• _What the task asks_
Filter the entries that follow, copying every line in which the word "harmonically" appears.
+ + + +
DFT results

According to DFT-PBE, Mg3ZnO4 in Pmmm (+2.25% shear strain between [001] and [100]) has a hole effective mass m$_{h}$* harmonically averaged over directions of 1.516 m₀, an E$_{strain}$ of 1.054 meV/atom and a tangential stress of 1.541 GPa.
At the DFT-PBEsol level, the Co-Cu compound Co$_{2}$Cu in I4/mcm, no. 140 shows a volume of 11.4 Å³ per atom.
According to DFT (r2SCAN), SnHfSi$_{2}$O$_{8}$ in Cmmm, no. 65 has a frequency of the lowest Γ-point optical mode (negative values denote imaginary frequencies) of 91.45 cm⁻¹.
According to DFT (r2SCAN), MgLaLuO$_{4}$ (magnesium lanthanum lutetium oxide) in I4mm, no. 107 (at p = 3 GPa) has a computed E$_{g}$ of 3.36 eV.
According to DFT-PBEsol, SrC$_{2}$N$_{2}$Se$_{2}$ in C2/c, no. 15 has a volume of 20.0 Å³ per atom.
According to DFT-PBEsol, GaAlP2 in R3m has a length of lattice vector a of 3.857 Å, a c of 18.89 Å, a density of 3.246 g/cc, an average nearest-neighbour interatomic distance of 2.361 Å, a distance from aluminum to the closest atom in its first coordination shell of 2.362 Å and a longest Al–neighbour distance in the first coordination sphere of 2.367 Å.
At the DFT (r2SCAN) level, ilmenite-type lithium metatantalate in R-3, no. 148 (remark: doubtful: it includes the strain energy of another functional's geometry) shows a structural energy difference relative to the C2/c form of -18.06 meV/atom.
At the PBE+D3(BJ) level, B$_{2}$NP in P-6m2, no. 187 (remark: without LO-TO splitting) shows a highest-frequency Γ mode without LO–TO splitting of 1347 cm⁻¹.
Computed values

With r²SCAN, we obtain for intermetallic Mg6Rh [Cmcm, orthorhombic] a bandwidth of hyperbolic dispersion of 0.00 eV and an average imaginary part of the interband relative permittivity (800–2500 nm) of 43.
Calculations on Rb4MgCdSn2 [C2/m] with r²SCAN yield a mh* (∥ b) of 0.74 mₑ, a hole mass 21° off the ab-plane normal of 1.4 mₑ and an effective mass of holes at an angle of 16° to [10−1] of 3.9 mₑ.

Computed values

## CaLaCu2Si4 in #38
HISS results
mean density of states in a window of roughly ±0.4 eV centred on E_F: 0.221 states/eV per atom

## ordered Zr0.5Ti0.5S in #51, 1/1 superlattice
OFR2 results
mean density of states in a window of roughly ±0.4 eV centred on E_F: 0.531 states/eV per atom

## ordered Ge0.25Si0.75 in #122
LMBJ results
hole effective mass m_h* harmonically averaged over directions: 0.229 m_e

## ordered Si0.5Ge0.5S2 in #82, 1/1 superlattice
PBEsol results
Debye temperature Θ_D from the average sound velocity: 283.1 K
Computed values

With r2SCAN+rVV10, we obtain for Ti₂O₂N (P3̄m1) (remark: the magnetic order is undecided) a largest atomic moment of 0.18 μB, a magnetisation of 0.13 T, a size of the spin polarisation at Fermi level of 10 % and a lead of parallel spins over the best other order of -0.3 meV per magnetic atom.
Calculations on Ca₂MgNi₂ (P4/mbm) with r²SCAN yield a net moment of 0.04 μB per atom.
Calculations on Cs₂MgTiS₄ (Fddd) with GGA-PBE yield a density of 2.82 g/cm³, an energy above competing phases of -6 meV/atom and a cohesive energy of 3.98 eV/atom.
Calculations on SmInSn₂ (P4/mmm) with r²SCAN yield a density of 8.01 g/cm³, an energy above competing phases of 17 meV/atom and a states at Fermi level of 0.41 per eV per atom.
Calculations on Gd2Au2Cd (P4/mbm) with r²SCAN yield a largest atomic moment of 7.14 μB, a magnetisation of 1.47 T, a size of the spin polarisation at Fermi level of 4 % and a lead of parallel spins over the best other order of 5 meV per magnetic atom.
Calculations on Cs₂InCl₅ (Cmcm) with r2SCAN+rVV10 yield a net moment of 0.00 μB per atom.
Calculations on LaBe₃As₃ (P6₃/mmc) with r2SCAN+rVV10 yield a net moment of 0.00 μB per atom.
With HSE, we obtain for CsCo₂O₄ (I4̄) a largest atomic moment of 3.03 μB, a magnetisation of 0.09 T and a lead of parallel spins over the best other order of -435 meV per magnetic atom.
Calculations on NiMnTc₂O₆ (R3̄) with r2SCAN+rVV10 yield a calculated least direct gap of 1.01 eV.
Calculations on TbB₂C (Pbam) with GGA-PBE yield a bulk modulus of 179 GPa.
Calculations on LiFeCl₄ (Fdd2) with r2SCAN+U yield a largest altermagnetic splitting of 0.18 eV, a mean altermagnetic splitting of 0.033 eV and a lead of the best altermagnetic order over the best other of 4.1 meV per magnetic atom.
Calculations on LuPaRh₂ (P2₁/c) with r²SCAN yield a density of 12.52 g/cm³, an energy above competing phases of 6 meV/atom and a states at Fermi level of 0.74 per eV per atom.
With r²SCAN, we obtain for Rb₂LuYO₄ (P3̄m1) a density of 6.23 g/cm³, an energy above competing phases of 4 meV/atom and a cohesive energy of 5.61 eV/atom.
With r²SCAN, we obtain for YHfTaO₆ (Pc) a density of 8.40 g/cm³ and a cohesive energy of 7.55 eV/atom.
Calculations on Zr3Ir3Bi2Sb (Imm2) with r2SCAN+D4 yield an energy of formation of -0.89 eV per atom.
Calculations on MnCrF₅ (C2/c) with r²SCAN yield a calculated band gap of 2.09 eV.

Simulation summary

crystal & symmetry & case & method & remark & result \\
\hline
TaSn3S8 & P2/m & neutral Cu interstitial, 24-atom cell, from the pure elements & BEEF-vdW & doubtful: it includes the strain energy of another functional's geometry & E$_{form}$ -0.02 eV \\
PdGeBi & C2/m & (100) face, 8.8 Å film & MACE-MPA-0 (machine-learned potential) & - & surface energy σ 0.45 J m-2 \\
ScGa$_{3}$Al$_{3}$N$_{7}$ & Cm & - & LDA & - & calculated widest band gap in the vicinity of the Fermi level 2.771 eV; calculated ε(lowest unoccupied) − ε(highest occupied) 2.771 eV \\
AgHg$_{2}$InTe$_{4}$ & I$\bar{4}$2m & Sb substituting for Te, 1 in 16 & MACE-MPA-0+D3(BJ) (machine-learned potential) & - & ΔE$_{sub}$ 0.66 eV \\
NiNbO$_{4}$ & C2/m & (001) face, 6.1 Å film & r2SCAN & - & magnetization M 0.17 μ_B/atom \\
discandium carbide & P$\bar{3}$m1 & Ir substituting for Sc, 1 in 18 & PBEsol & - & DOS within ~0.4 eV of E$_{F}$ 0.743 states/eV per atom \\
Ca3PtPd2Ni6 & C2/m & Ag substituting for Ni, 1 in 18 & r2SCAN & - & unit-cell parameter a 8.796 angstrom; lattice constant b 5.033 angstrom; cell length c 9.041 angstrom; doped-site bond distance d$_{avg}$, averaged over the 7 nearest neighbours 2.659 angstrom; relative change in mean atomic volume 1.576 % \\
Ni$_{2}$Cu$_{3}$Ag$_{3}$Al$_{2}$ & Pm & - & PBEsol & - & magnetization M 0.03 μ_B/atom \\
ordered Ga$_{1.5}$Al$_{0.5}$Se$_{0.5}$Te$_{2.5}$ & Cm & (010) face, 4.1 Å film & r2SCAN+rVV10 & - & surface energy σ 0.36 J m-2 \\
Ag$_{2}$HgSnS$_{3}$Te & Cm & (010) face, 16.3 Å film & r2SCAN & - & IP 6.08 eV \\
BaNiGe & Pnma & (100) face, 8.8 Å film & HSE06 & - & vacuum work function 2.83 eV \\
eta-AuSn$_{4}$ & Ccce & (010) face, 11.7 Å film & r2SCAN & - & surface energy σ 0.42 J m-2 \\
Y$_{2}$Ni$_{2}$Cu$_{3}$ & C2/m & (100) face, 13.2 Å film & r2SCAN & - & surface energy σ 1.18 J m-2 \\
cobalt(II) telluride & P4/nmm & freestanding sheet, 3 layers & TASK & - & vacuum work function 3.89 eV \\
Sc$_{3}$ZnO & P6$_{3}$/m & neutral C interstitial, 30-atom cell & LDA & - & DOS within ~0.4 eV of E$_{F}$ 0.775 states/eV per atom \\
SrMn2F6 & P-31m & (10-11) surface, 10.5 Å film & HSE06 & - & IP 6.49 eV \\
Nb4C2SiGe & P-6m2 & (11-20) surface, 4.8 Å film & HSE06 & doubtful: it includes the strain energy of another functional's geometry & surface energy σ 2.47 J m-2 \\
ordered HfSnS$_{1.5}$Se$_{2.5}$ & P3m1 & Bi substituting for Se (site 3 of 5), 1 in 15 & rVV10 & doubtful: the moment doesn't fit the electron count, so bands are partly filled on this k-mesh & net μ$_{spin}$ per cell 0.750 μB; largest on-site spin moment 0.202 μB \\
BiSb3 & R-3m & - & PBEsol+D3 & - & atomic volume 30.5 Å3/atom \\
LaYAsSb & R3m & (11-20) surface, 4.3 Å film & r2SCAN & - & CBM depth below vacuum 3.16 eV \\
Nb3Ru & Pm-3n & neutral Ru vacancy, 32-atom cell, Ru-rich & r2SCAN & - & E$_{form}$ 4.51 eV \\
ZrMoWO$_{8}$ & Cc & - & PET-MAD-S 1.6 (machine-learned potential) & - & atomic volume 13.0 Å3/atom \\
Nb$_{8}$Au & I4/mmm & (100) face, 4.8 Å film & HSE06 & doubtful: it includes the strain energy of another functional's geometry & surface energy σ 2.81 J m-2 \\
TiPd5Sb & P4/mmm & Cd substituting for Sb, 1 in 4 & PBEsol & - & ΔE$_{sub}$ 0.05 eV \\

## KLiTa2O6 (R3)
LDA results
remark: doubtful
hole eff. mass (directional harmonic avg.): 2.183 m₀

## V2CrB6 (P6/mmm), (10-10) surface, 17.8 Å film
rMS-RPBEl results
remark: doubtful
net spin moment: 0.09 μ_B/atom

## Au4BiIn2Sb (No. 38)
HSE results
theoretical energy band gap: 0.00 eV

## Ge6Ir4La(001) slab (No. 121), thickness t = 8.9 Å
optB88-vdW results
work function φ: 4.66 eV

First-principles data

[r2SCAN] Mg4GeTe3S2 in Cm: reciprocal of the direction-averaged inverse hole effective mass = 0.148 m0
[HSE06] Mo3Pb in Pm-3n, lattice fixed to that of Mo3Sn: theoretical E_gap = 0.00 eV
[PBEsol] La2PdZnO6 in R-3 (remark: without LO-TO splitting): highest Γ-point phonon frequency = 624 cm^-1
[LDA] rock-salt PbSe (remark: without LO-TO splitting): highest Γ-point phonon frequency = 57 cm^-1 [measured: zone-centre TO phonon = 44 cm⁻¹ (NaCl type, 77 K)]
+ + + +
• _Solution below_
According to DFT-PBE, Mg3ZnO4 in Pmmm (+2.25% shear strain between [001] and [100]) has a hole effective mass m$_{h}$* harmonically averaged over directions of 1.516 m₀, an E$_{strain}$ of 1.054 meV/atom and a tangential stress of 1.541 GPa.
hole effective mass m_h* harmonically averaged over directions: 0.229 m_e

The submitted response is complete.